§ Task item
Your task is to repeat exactly the lines below between the line holding "3.797 10⁵ m/s |" and the line holding "3.334 10⁵ m/s |", inclusive, and only those.

§ Data records
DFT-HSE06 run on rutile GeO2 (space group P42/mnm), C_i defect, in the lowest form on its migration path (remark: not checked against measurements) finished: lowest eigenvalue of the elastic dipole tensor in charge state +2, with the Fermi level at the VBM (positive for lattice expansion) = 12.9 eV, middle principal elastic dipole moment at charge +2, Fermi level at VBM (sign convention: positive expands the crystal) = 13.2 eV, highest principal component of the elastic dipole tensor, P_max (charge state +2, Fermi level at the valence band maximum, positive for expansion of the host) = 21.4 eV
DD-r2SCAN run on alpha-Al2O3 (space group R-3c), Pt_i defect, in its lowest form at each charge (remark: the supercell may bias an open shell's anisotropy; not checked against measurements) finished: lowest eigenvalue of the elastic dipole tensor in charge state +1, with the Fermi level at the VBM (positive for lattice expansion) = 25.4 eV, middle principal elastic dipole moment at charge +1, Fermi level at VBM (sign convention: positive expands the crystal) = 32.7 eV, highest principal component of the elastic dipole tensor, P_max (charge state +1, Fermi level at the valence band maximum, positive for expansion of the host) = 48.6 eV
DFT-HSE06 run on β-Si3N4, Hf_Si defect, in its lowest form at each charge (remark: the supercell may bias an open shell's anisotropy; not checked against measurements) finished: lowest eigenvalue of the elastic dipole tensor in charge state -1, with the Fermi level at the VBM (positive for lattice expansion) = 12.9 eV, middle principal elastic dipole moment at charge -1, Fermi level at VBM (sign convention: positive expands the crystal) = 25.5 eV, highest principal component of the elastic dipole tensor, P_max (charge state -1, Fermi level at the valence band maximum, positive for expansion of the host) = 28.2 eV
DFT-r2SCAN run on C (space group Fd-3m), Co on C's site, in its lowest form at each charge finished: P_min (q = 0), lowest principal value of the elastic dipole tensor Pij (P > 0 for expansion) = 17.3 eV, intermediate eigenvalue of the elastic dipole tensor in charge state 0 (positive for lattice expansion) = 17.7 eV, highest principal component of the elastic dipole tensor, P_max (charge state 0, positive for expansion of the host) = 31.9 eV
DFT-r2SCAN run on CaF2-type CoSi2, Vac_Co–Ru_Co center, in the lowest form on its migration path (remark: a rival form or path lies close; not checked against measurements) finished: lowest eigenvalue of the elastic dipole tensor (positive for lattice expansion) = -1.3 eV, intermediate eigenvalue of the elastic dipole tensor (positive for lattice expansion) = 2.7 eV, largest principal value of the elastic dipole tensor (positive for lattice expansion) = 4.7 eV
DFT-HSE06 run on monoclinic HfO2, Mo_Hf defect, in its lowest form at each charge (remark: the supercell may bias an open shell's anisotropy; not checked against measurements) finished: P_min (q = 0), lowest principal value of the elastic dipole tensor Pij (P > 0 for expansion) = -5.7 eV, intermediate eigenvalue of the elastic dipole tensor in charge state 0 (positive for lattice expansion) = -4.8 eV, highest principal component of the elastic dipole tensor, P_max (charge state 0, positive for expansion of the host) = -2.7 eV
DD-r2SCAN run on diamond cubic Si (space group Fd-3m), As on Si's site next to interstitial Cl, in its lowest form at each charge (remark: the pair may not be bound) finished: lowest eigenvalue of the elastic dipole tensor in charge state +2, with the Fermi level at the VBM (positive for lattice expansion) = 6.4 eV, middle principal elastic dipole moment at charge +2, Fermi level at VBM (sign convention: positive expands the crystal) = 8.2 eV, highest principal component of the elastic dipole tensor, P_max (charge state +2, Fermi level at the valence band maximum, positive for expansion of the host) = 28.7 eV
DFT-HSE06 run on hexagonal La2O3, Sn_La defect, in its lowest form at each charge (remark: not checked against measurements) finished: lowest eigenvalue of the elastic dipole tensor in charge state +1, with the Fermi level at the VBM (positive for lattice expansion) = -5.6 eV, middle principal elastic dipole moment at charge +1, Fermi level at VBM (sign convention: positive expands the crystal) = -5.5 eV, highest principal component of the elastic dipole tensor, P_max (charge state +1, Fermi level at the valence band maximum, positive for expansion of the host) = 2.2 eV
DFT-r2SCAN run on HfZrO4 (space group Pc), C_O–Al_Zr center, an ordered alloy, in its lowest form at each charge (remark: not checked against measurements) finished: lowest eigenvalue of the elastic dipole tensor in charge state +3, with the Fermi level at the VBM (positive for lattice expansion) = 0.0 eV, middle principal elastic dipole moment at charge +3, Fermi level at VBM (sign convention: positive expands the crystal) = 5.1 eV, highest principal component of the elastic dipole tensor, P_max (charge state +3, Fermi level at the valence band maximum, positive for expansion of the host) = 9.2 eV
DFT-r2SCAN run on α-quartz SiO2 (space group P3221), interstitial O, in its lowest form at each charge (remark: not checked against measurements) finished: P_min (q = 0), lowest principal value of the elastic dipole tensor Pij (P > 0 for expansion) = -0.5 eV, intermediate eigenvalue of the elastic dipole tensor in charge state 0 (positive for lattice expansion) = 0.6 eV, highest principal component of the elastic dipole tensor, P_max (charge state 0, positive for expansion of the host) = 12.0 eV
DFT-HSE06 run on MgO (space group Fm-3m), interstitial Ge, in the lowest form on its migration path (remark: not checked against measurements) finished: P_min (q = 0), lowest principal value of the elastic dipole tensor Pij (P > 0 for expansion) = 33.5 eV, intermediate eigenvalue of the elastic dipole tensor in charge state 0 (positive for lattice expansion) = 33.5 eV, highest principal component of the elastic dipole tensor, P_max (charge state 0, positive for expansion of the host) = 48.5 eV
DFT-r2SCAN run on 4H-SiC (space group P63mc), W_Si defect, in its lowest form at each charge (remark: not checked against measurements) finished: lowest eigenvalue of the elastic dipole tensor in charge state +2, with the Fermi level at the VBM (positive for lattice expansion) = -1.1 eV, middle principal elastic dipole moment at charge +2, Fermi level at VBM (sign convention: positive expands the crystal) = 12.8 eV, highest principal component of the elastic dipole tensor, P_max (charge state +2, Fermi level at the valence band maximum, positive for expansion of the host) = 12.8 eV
* * *
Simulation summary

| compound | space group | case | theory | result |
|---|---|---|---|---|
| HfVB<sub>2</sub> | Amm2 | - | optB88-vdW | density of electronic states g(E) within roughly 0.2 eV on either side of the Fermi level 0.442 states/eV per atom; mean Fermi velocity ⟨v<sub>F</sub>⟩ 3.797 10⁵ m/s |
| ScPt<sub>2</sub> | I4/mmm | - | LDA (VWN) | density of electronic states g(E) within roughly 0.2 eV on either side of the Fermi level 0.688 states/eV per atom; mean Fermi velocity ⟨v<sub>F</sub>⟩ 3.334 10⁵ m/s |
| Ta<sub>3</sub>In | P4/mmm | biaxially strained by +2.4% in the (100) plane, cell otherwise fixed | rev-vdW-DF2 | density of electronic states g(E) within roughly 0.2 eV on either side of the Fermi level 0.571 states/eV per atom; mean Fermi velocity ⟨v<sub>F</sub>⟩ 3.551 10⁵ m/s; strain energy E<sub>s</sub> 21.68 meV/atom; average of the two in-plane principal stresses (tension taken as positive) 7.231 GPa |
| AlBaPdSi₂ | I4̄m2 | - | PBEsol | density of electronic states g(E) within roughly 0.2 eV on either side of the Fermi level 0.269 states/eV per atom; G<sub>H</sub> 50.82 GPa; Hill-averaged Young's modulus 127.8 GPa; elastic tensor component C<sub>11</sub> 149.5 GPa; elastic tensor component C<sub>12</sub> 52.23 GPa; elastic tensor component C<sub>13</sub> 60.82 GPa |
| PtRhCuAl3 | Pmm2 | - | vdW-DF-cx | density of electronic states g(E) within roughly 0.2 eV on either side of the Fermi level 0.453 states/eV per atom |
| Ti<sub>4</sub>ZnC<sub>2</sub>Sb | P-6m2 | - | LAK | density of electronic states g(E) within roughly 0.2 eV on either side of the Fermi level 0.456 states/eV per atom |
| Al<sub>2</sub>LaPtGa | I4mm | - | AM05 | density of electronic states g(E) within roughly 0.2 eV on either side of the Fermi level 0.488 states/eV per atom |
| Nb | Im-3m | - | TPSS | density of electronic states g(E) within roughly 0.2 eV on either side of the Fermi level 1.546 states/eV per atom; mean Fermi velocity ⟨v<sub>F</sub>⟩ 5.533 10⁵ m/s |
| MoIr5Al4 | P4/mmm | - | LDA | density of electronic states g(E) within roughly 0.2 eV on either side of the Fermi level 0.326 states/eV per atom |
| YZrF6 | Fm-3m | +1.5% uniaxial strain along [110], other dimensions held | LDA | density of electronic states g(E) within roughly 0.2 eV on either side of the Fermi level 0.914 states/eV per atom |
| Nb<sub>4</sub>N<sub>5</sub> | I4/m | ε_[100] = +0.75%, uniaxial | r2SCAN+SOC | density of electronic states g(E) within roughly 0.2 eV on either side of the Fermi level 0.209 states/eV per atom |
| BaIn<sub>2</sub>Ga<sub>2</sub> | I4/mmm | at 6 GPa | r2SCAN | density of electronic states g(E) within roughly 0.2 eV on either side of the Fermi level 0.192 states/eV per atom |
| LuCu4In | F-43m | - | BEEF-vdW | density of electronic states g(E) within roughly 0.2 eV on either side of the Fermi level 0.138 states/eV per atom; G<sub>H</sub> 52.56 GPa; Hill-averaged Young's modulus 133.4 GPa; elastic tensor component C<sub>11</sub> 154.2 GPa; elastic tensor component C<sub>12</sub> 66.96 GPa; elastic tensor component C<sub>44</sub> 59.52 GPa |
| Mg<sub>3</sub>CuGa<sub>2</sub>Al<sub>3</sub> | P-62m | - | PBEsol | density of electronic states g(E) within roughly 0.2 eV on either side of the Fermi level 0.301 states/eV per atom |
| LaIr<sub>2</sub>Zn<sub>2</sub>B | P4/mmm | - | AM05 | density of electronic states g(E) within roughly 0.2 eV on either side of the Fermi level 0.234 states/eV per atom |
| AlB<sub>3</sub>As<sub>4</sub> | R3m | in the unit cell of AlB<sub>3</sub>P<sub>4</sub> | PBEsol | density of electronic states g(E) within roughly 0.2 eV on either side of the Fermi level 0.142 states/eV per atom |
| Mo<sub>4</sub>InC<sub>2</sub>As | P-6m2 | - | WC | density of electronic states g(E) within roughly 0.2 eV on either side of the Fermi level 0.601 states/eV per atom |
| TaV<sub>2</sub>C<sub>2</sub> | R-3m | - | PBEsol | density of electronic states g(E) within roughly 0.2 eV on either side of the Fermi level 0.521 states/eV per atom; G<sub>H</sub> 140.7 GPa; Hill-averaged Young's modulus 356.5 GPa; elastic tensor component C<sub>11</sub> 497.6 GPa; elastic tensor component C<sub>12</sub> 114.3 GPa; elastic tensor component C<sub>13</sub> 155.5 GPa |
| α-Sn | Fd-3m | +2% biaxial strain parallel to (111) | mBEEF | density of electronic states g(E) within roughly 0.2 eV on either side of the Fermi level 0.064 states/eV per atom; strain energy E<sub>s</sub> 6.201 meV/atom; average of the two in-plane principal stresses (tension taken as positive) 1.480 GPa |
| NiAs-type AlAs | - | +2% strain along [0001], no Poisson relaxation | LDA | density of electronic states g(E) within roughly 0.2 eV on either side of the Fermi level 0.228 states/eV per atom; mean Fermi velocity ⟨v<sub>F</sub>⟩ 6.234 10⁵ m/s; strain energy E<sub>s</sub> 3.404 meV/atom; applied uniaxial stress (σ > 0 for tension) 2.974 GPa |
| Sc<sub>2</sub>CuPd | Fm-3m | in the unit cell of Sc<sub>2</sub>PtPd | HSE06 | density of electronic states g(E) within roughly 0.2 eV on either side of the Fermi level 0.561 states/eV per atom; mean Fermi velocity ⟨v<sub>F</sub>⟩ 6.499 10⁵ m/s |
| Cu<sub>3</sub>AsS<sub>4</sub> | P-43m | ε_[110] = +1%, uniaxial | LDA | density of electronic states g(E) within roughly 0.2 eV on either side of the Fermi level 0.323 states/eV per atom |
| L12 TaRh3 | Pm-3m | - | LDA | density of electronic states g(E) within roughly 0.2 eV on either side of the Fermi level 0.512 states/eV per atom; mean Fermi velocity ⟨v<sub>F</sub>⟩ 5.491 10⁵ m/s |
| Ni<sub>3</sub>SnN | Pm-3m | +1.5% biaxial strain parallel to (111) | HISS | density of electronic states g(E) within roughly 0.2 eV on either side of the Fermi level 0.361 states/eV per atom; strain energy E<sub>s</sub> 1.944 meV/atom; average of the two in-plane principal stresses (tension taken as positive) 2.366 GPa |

§ Your solution
| HfVB<sub>2</sub> | Amm2 | - | optB88-vdW | density of electronic states g(E) within roughly 0.2 eV on either side of the Fermi level 0.442 states/eV per atom; mean Fermi velocity ⟨v<sub>F</sub>⟩ 3.797 10⁵ m/s |
| ScPt<sub>2</sub> | I4/mmm | - | LDA (VWN) | density of electronic states g(E) within roughly 0.2 eV on either side of the Fermi level 0.688 states/eV per atom; mean Fermi velocity ⟨v<sub>F</sub>⟩ 3.334 10⁵ m/s |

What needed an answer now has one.